— What you have to do —
Output only the lines below that start at the line containing "HSE06+SOC gives mobile electrons in orthorhombic" and end at the line containing "r2SCAN+SOC gives holes in CsBr3", with both ends kept.

— Records —
First-principles data

r2SCAN+SOC gives holes in rhombohedral CdPtF6 (space group R-3) (remark: The holes are so heavy that they may hop rather than move in bands, which the calculation assumes) a S at carrier concentration 1e+18 cm⁻³ and T = 300 K of 827 μV K⁻¹, a S at carrier concentration 1e+19 cm⁻³ and T = 300 K of 628 μV K⁻¹, a S at carrier concentration 1e+20 cm⁻³ and T = 300 K of 430 μV K⁻¹ and a S at carrier concentration 1e+21 cm⁻³ and T = 300 K of 232 μV K⁻¹.

r2SCAN+SOC gives electrons in Cs4CaMg3F12 (space group R-3m) a S at carrier concentration 1e+18 cm⁻³ and T = 300 K of -393 μV K⁻¹, a S at carrier concentration 1e+19 cm⁻³ and T = 300 K of -203 μV K⁻¹ and a S at carrier concentration 1e+20 cm⁻³ and T = 300 K of -63 μV K⁻¹.

r2SCAN+SOC predicts that holes in hexagonal BaAuAs (space group P63/mmc) (remark: The undoped crystal's own electrons and holes change the coefficient by 10 μV/K or more up to 10²⁰ per cm³ at 300 K, up to 10²⁰ at 600 K and up to 10²⁰ at 900 K, and the second set's often at heavier doping and lower temperature too. Those values, of which some even have their sign reversed, hang on the overlap, and on giving electrons and holes the same relaxation time. r2SCAN can close a real gap) has a S at carrier concentration 1e+18 cm⁻³ and T = 300 K of 15 μV K⁻¹, a S at carrier concentration 1e+19 cm⁻³ and T = 300 K of 17 μV K⁻¹, a S at carrier concentration 1e+20 cm⁻³ and T = 300 K of 14 μV K⁻¹ and a S at carrier concentration 1e+21 cm⁻³ and T = 300 K of 23 μV K⁻¹.

r2SCAN+SOC predicts that holes in monoclinic Ag2HgGeTe2Se2 (space group C2) (remark: The undoped crystal's own electrons and holes change the coefficient by 10 μV/K or more up to 10¹⁸ per cm³ at 300 K, up to 10¹⁹ at 600 K and up to 10²⁰ at 900 K, and the second set's often at heavier doping and lower temperature too. Those values, of which some even have their sign reversed, hang on the gap, and on giving electrons and holes the same relaxation time. r2SCAN usually makes a gap too narrow. HSE06 gives these bands a gap of 0.46 eV) has a S at carrier concentration 1e+18 cm⁻³ and T = 300 K of 312 μV K⁻¹, a S at carrier concentration 1e+19 cm⁻³ and T = 300 K of 222 μV K⁻¹, a S at carrier concentration 1e+20 cm⁻³ and T = 300 K of 117 μV K⁻¹ and a S at carrier concentration 1e+21 cm⁻³ and T = 300 K of 61 μV K⁻¹.

r2SCAN+SOC gives holes in rhombohedral strontium fluorosilicate (space group R-3m) a S at carrier concentration 1e+18 cm⁻³ and T = 300 K of 647 μV K⁻¹, a S at carrier concentration 1e+19 cm⁻³ and T = 300 K of 449 μV K⁻¹, a S at carrier concentration 1e+20 cm⁻³ and T = 300 K of 256 μV K⁻¹ and a S at carrier concentration 1e+21 cm⁻³ and T = 300 K of 93 μV K⁻¹.

r2SCAN+SOC gives holes in AgZn3GaS5 (space group P1) a S at carrier concentration 1e+18 cm⁻³ and T = 300 K of 587 μV K⁻¹, a S at carrier concentration 1e+19 cm⁻³ and T = 300 K of 390 μV K⁻¹, a S at carrier concentration 1e+20 cm⁻³ and T = 300 K of 207 μV K⁻¹ and a S at carrier concentration 1e+21 cm⁻³ and T = 300 K of 73 μV K⁻¹.

HSE06+SOC gives holes in orthorhombic Ba3SeS2 (space group Immm) a S at carrier concentration 1e+18 cm⁻³ and T = 300 K of 571 μV K⁻¹, a S at carrier concentration 1e+19 cm⁻³ and T = 300 K of 377 μV K⁻¹, a S at carrier concentration 1e+20 cm⁻³ and T = 300 K of 209 μV K⁻¹ and a S at carrier concentration 1e+21 cm⁻³ and T = 300 K of 91 μV K⁻¹.

HSE06+SOC gives mobile electrons in orthorhombic lead cyanamide (space group Pnma) a S at carrier concentration 1e+18 cm⁻³ and T = 300 K of -490 μV K⁻¹, a S at carrier concentration 1e+19 cm⁻³ and T = 300 K of -294 μV K⁻¹, a S at carrier concentration 1e+20 cm⁻³ and T = 300 K of -120 μV K⁻¹ and a S at carrier concentration 1e+21 cm⁻³ and T = 300 K of -26 μV K⁻¹.

HSE06+SOC predicts that holes in vlodavetsite (Ca2Al(SO4)2ClF2·4H2O) (remark: The holes are so heavy that they may hop rather than move in bands, which the calculation assumes) has a S at carrier concentration 1e+18 cm⁻³ and T = 300 K of 754 μV K⁻¹, a S at carrier concentration 1e+19 cm⁻³ and T = 300 K of 556 μV K⁻¹, a S at carrier concentration 1e+20 cm⁻³ and T = 300 K of 357 μV K⁻¹ and a S at carrier concentration 1e+21 cm⁻³ and T = 300 K of 160 μV K⁻¹.

r2SCAN+SOC gives holes in CsBr3 (space group Pnma) a S at carrier concentration 1e+18 cm⁻³ and T = 300 K of 710 μV K⁻¹, a S at carrier concentration 1e+19 cm⁻³ and T = 300 K of 511 μV K⁻¹, a S at carrier concentration 1e+20 cm⁻³ and T = 300 K of 314 μV K⁻¹ and a S at carrier concentration 1e+21 cm⁻³ and T = 300 K of 123 μV K⁻¹.

r2SCAN+SOC predicts that holes in hexagonal SrCuAs (space group P63/mmc) (remark: The undoped crystal's own electrons and holes change the coefficient by 10 μV/K or more up to 10¹⁹ per cm³ at 300 K, up to 10¹⁹ at 600 K and up to 10²⁰ at 900 K, and the second set's often at heavier doping and lower temperature too. Those values hang on the gap, and on giving electrons and holes the same relaxation time. r2SCAN usually makes a gap too narrow. HSE06 gives these bands a gap of 0.49 eV) has a S at carrier concentration 1e+18 cm⁻³ and T = 300 K of 84 μV K⁻¹, a S at carrier concentration 1e+19 cm⁻³ and T = 300 K of 152 μV K⁻¹ and a S at carrier concentration 1e+20 cm⁻³ and T = 300 K of 65 μV K⁻¹.

r2SCAN+SOC predicts that holes in orthorhombic Sr5As4 (space group Cmce) (remark: The undoped crystal's own electrons and holes change the coefficient by 10 μV/K or more up to 10¹⁸ per cm³ at 600 K and up to 10¹⁹ at 900 K, and the second set's often at heavier doping and lower temperature too. Those values hang on the gap, and on giving electrons and holes the same relaxation time. r2SCAN usually makes a gap too narrow. HSE06 gives these bands a gap of 1.03 eV) has a S at carrier concentration 1e+18 cm⁻³ and T = 300 K of 542 μV K⁻¹, a S at carrier concentration 1e+19 cm⁻³ and T = 300 K of 344 μV K⁻¹, a S at carrier concentration 1e+20 cm⁻³ and T = 300 K of 149 μV K⁻¹ and a S at carrier concentration 1e+21 cm⁻³ and T = 300 K of 17 μV K⁻¹.

HSE06+SOC gives mobile electrons in tetragonal Mg5SeS4 (space group I4/mmm) a S at carrier concentration 1e+18 cm⁻³ and T = 300 K of -448 μV K⁻¹, a S at carrier concentration 1e+19 cm⁻³ and T = 300 K of -254 μV K⁻¹, a S at carrier concentration 1e+20 cm⁻³ and T = 300 K of -87 μV K⁻¹ and a S at carrier concentration 1e+21 cm⁻³ and T = 300 K of -23 μV K⁻¹.

r2SCAN+SOC gives holes in monoclinic dysprosium oxysulfate (space group C2/c) a S at carrier concentration 1e+18 cm⁻³ and T = 300 K of 781 μV K⁻¹, a S at carrier concentration 1e+19 cm⁻³ and T = 300 K of 582 μV K⁻¹, a S at carrier concentration 1e+20 cm⁻³ and T = 300 K of 384 μV K⁻¹ and a S at carrier concentration 1e+21 cm⁻³ and T = 300 K of 188 μV K⁻¹.

HSE06+SOC predicts that holes in monoclinic AgTiO(AsO4) (space group C2/c) (remark: The holes are so heavy that they may hop rather than move in bands, which the calculation assumes) has a S at carrier concentration 1e+18 cm⁻³ and T = 300 K of 748 μV K⁻¹, a S at carrier concentration 1e+19 cm⁻³ and T = 300 K of 550 μV K⁻¹, a S at carrier concentration 1e+20 cm⁻³ and T = 300 K of 352 μV K⁻¹ and a S at carrier concentration 1e+21 cm⁻³ and T = 300 K of 156 μV K⁻¹.

r2SCAN+SOC gives holes in monoclinic BaAlNbO5 (space group C2/c) a S at carrier concentration 1e+18 cm⁻³ and T = 300 K of 707 μV K⁻¹, a S at carrier concentration 1e+19 cm⁻³ and T = 300 K of 510 μV K⁻¹, a S at carrier concentration 1e+20 cm⁻³ and T = 300 K of 315 μV K⁻¹ and a S at carrier concentration 1e+21 cm⁻³ and T = 300 K of 140 μV K⁻¹.

r2SCAN+SOC gives mobile electrons in orthorhombic Li7Ge2 (space group Cmmm) (remark: The undoped crystal's own electrons and holes change the coefficient by 10 μV/K or more up to 10²¹ per cm³ at 300 K, up to 10²¹ at 600 K and up to 10²¹ at 900 K, and the second set's often at heavier doping and lower temperature too. Those values hang on the overlap, and on giving electrons and holes the same relaxation time. r2SCAN can close a real gap. HSE06 gives these bands no gap) a S at carrier concentration 1e+18 cm⁻³ and T = 300 K of -5 μV K⁻¹, a S at carrier concentration 1e+19 cm⁻³ and T = 300 K of -5 μV K⁻¹, a S at carrier concentration 1e+20 cm⁻³ and T = 300 K of -5 μV K⁻¹ and a S at carrier concentration 1e+21 cm⁻³ and T = 300 K of -4 μV K⁻¹.

HSE06+SOC predicts that holes in CdS (space group R3m) has a S at carrier concentration 1e+18 cm⁻³ and T = 300 K of 566 μV K⁻¹, a S at carrier concentration 1e+19 cm⁻³ and T = 300 K of 370 μV K⁻¹, a S at carrier concentration 1e+20 cm⁻³ and T = 300 K of 191 μV K⁻¹ and a S at carrier concentration 1e+21 cm⁻³ and T = 300 K of 62 μV K⁻¹.

HSE06+SOC gives holes in monoclinic KSe3 (space group C2) a S at carrier concentration 1e+18 cm⁻³ and T = 300 K of 480 μV K⁻¹, a S at carrier concentration 1e+19 cm⁻³ and T = 300 K of 285 μV K⁻¹, a S at carrier concentration 1e+20 cm⁻³ and T = 300 K of 118 μV K⁻¹ and a S at carrier concentration 1e+21 cm⁻³ and T = 300 K of 42 μV K⁻¹.

HSE06+SOC predicts that holes in orthorhombic NbO2I (space group Pnma) has a S at carrier concentration 1e+18 cm⁻³ and T = 300 K of 590 μV K⁻¹, a S at carrier concentration 1e+19 cm⁻³ and T = 300 K of 393 μV K⁻¹, a S at carrier concentration 1e+20 cm⁻³ and T = 300 K of 206 μV K⁻¹ and a S at carrier concentration 1e+21 cm⁻³ and T = 300 K of 63 μV K⁻¹.

HSE06+SOC predicts that mobile electrons in ε-vanadium oxyphosphate (space group Cc) has a S at carrier concentration 1e+18 cm⁻³ and T = 300 K of -638 μV K⁻¹, a S at carrier concentration 1e+19 cm⁻³ and T = 300 K of -441 μV K⁻¹, a S at carrier concentration 1e+20 cm⁻³ and T = 300 K of -255 μV K⁻¹ and a S at carrier concentration 1e+21 cm⁻³ and T = 300 K of -131 μV K⁻¹.

HSE06+SOC predicts that holes in orthorhombic HgCdS2 (space group Pmn21) has a S at carrier concentration 1e+18 cm⁻³ and T = 300 K of 509 μV K⁻¹, a S at carrier concentration 1e+19 cm⁻³ and T = 300 K of 317 μV K⁻¹, a S at carrier concentration 1e+20 cm⁻³ and T = 300 K of 160 μV K⁻¹ and a S at carrier concentration 1e+21 cm⁻³ and T = 300 K of 58 μV K⁻¹.

DFT-HSE06 gives holes in cubic Ba2DyBiO6 (space group Fm-3m) a S at carrier concentration 1e+18 cm⁻³ and T = 300 K of 772 μV K⁻¹, a S at carrier concentration 1e+19 cm⁻³ and T = 300 K of 574 μV K⁻¹, a S at carrier concentration 1e+20 cm⁻³ and T = 300 K of 378 μV K⁻¹ and a S at carrier concentration 1e+21 cm⁻³ and T = 300 K of 195 μV K⁻¹.

r2SCAN+SOC predicts that mobile electrons in tetragonal AuInTe2 (space group I-42m) has a S at carrier concentration 1e+18 cm⁻³ and T = 300 K of -343 μV K⁻¹, a S at carrier concentration 1e+19 cm⁻³ and T = 300 K of -161 μV K⁻¹, a S at carrier concentration 1e+20 cm⁻³ and T = 300 K of -79 μV K⁻¹ and a S at carrier concentration 1e+21 cm⁻³ and T = 300 K of -28 μV K⁻¹.

r2SCAN+SOC predicts that holes in trigonal GeSiO4 (space group P3121) (remark: The holes are so heavy that they may hop rather than move in bands, which the calculation assumes) has a S at carrier concentration 1e+18 cm⁻³ and T = 300 K of 790 μV K⁻¹, a S at carrier concentration 1e+19 cm⁻³ and T = 300 K of 591 μV K⁻¹, a S at carrier concentration 1e+20 cm⁻³ and T = 300 K of 393 μV K⁻¹ and a S at carrier concentration 1e+21 cm⁻³ and T = 300 K of 195 μV K⁻¹.

HSE06+SOC gives holes in cubic MgZn3Se4 (space group P-43m) a S at carrier concentration 1e+18 cm⁻³ and T = 300 K of 518 μV K⁻¹, a S at carrier concentration 1e+19 cm⁻³ and T = 300 K of 322 μV K⁻¹, a S at carrier concentration 1e+20 cm⁻³ and T = 300 K of 146 μV K⁻¹ and a S at carrier concentration 1e+21 cm⁻³ and T = 300 K of 48 μV K⁻¹.

r2SCAN+SOC predicts that mobile electrons in monoclinic Zn2InO2(PO4) (space group C2/c) has a S at carrier concentration 1e+18 cm⁻³ and T = 300 K of -357 μV K⁻¹, a S at carrier concentration 1e+19 cm⁻³ and T = 300 K of -171 μV K⁻¹ and a S at carrier concentration 1e+20 cm⁻³ and T = 300 K of -49 μV K⁻¹.

HSE06+SOC predicts that mobile electrons in monoclinic Mg2HgSe3 (space group Cc) has a S at carrier concentration 1e+18 cm⁻³ and T = 300 K of -276 μV K⁻¹, a S at carrier concentration 1e+19 cm⁻³ and T = 300 K of -109 μV K⁻¹ and a S at carrier concentration 1e+20 cm⁻³ and T = 300 K of -29 μV K⁻¹.

HSE06+SOC predicts that holes in tetragonal GaAlSb2 (space group P-4m2) has a S at carrier concentration 1e+18 cm⁻³ and T = 300 K of 410 μV K⁻¹, a S at carrier concentration 1e+19 cm⁻³ and T = 300 K of 219 μV K⁻¹, a S at carrier concentration 1e+20 cm⁻³ and T = 300 K of 76 μV K⁻¹ and a S at carrier concentration 1e+21 cm⁻³ and T = 300 K of 27 μV K⁻¹.

r2SCAN+SOC predicts that holes in cubic Cu4Al (space group P213) (remark: The undoped crystal's own electrons and holes change the coefficient by 10 μV/K or more up to 10²¹ per cm³ at 300 K, up to 10²¹ at 600 K and up to 10²¹ at 900 K, and the second set's often at heavier doping and lower temperature too. Those values hang on the overlap, and on giving electrons and holes the same relaxation time. r2SCAN can close a real gap. HSE06 gives these bands no gap) has a S at carrier concentration 1e+18 cm⁻³ and T = 300 K of 4 μV K⁻¹, a S at carrier concentration 1e+19 cm⁻³ and T = 300 K of 4 μV K⁻¹, a S at carrier concentration 1e+20 cm⁻³ and T = 300 K of 4 μV K⁻¹ and a S at carrier concentration 1e+21 cm⁻³ and T = 300 K of 5 μV K⁻¹.

r2SCAN+SOC predicts that electrons in PtCr2O8 (space group C2/m) (remark: The undoped crystal's own electrons and holes change the coefficient by 10 μV/K or more up to 10¹⁹ per cm³ at 900 K, and the second set's often at heavier doping and lower temperature too. Those values hang on the gap, and on giving electrons and holes the same relaxation time. r2SCAN usually makes a gap too narrow. HSE06 gives these bands a gap of 2.12 eV) has a S at carrier concentration 1e+18 cm⁻³ and T = 300 K of -602 μV K⁻¹, a S at carrier concentration 1e+19 cm⁻³ and T = 300 K of -405 μV K⁻¹, a S at carrier concentration 1e+20 cm⁻³ and T = 300 K of -216 μV K⁻¹ and a S at carrier concentration 1e+21 cm⁻³ and T = 300 K of -78 μV K⁻¹.

r2SCAN+SOC gives holes in tetragonal SBN50 (space group P4/mmm) a S at carrier concentration 1e+18 cm⁻³ and T = 300 K of 763 μV K⁻¹, a S at carrier concentration 1e+19 cm⁻³ and T = 300 K of 565 μV K⁻¹, a S at carrier concentration 1e+20 cm⁻³ and T = 300 K of 367 μV K⁻¹ and a S at carrier concentration 1e+21 cm⁻³ and T = 300 K of 173 μV K⁻¹.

— Task response —
HSE06+SOC gives mobile electrons in orthorhombic lead cyanamide (space group Pnma) a S at carrier concentration 1e+18 cm⁻³ and T = 300 K of -490 μV K⁻¹, a S at carrier concentration 1e+19 cm⁻³ and T = 300 K of -294 μV K⁻¹, a S at carrier concentration 1e+20 cm⁻³ and T = 300 K of -120 μV K⁻¹ and a S at carrier concentration 1e+21 cm⁻³ and T = 300 K of -26 μV K⁻¹.

HSE06+SOC predicts that holes in vlodavetsite (Ca2Al(SO4)2ClF2·4H2O) (remark: The holes are so heavy that they may hop rather than move in bands, which the calculation assumes) has a S at carrier concentration 1e+18 cm⁻³ and T = 300 K of 754 μV K⁻¹, a S at carrier concentration 1e+19 cm⁻³ and T = 300 K of 556 μV K⁻¹, a S at carrier concentration 1e+20 cm⁻³ and T = 300 K of 357 μV K⁻¹ and a S at carrier concentration 1e+21 cm⁻³ and T = 300 K of 160 μV K⁻¹.

r2SCAN+SOC gives holes in CsBr3 (space group Pnma) a S at carrier concentration 1e+18 cm⁻³ and T = 300 K of 710 μV K⁻¹, a S at carrier concentration 1e+19 cm⁻³ and T = 300 K of 511 μV K⁻¹, a S at carrier concentration 1e+20 cm⁻³ and T = 300 K of 314 μV K⁻¹ and a S at carrier concentration 1e+21 cm⁻³ and T = 300 K of 123 μV K⁻¹.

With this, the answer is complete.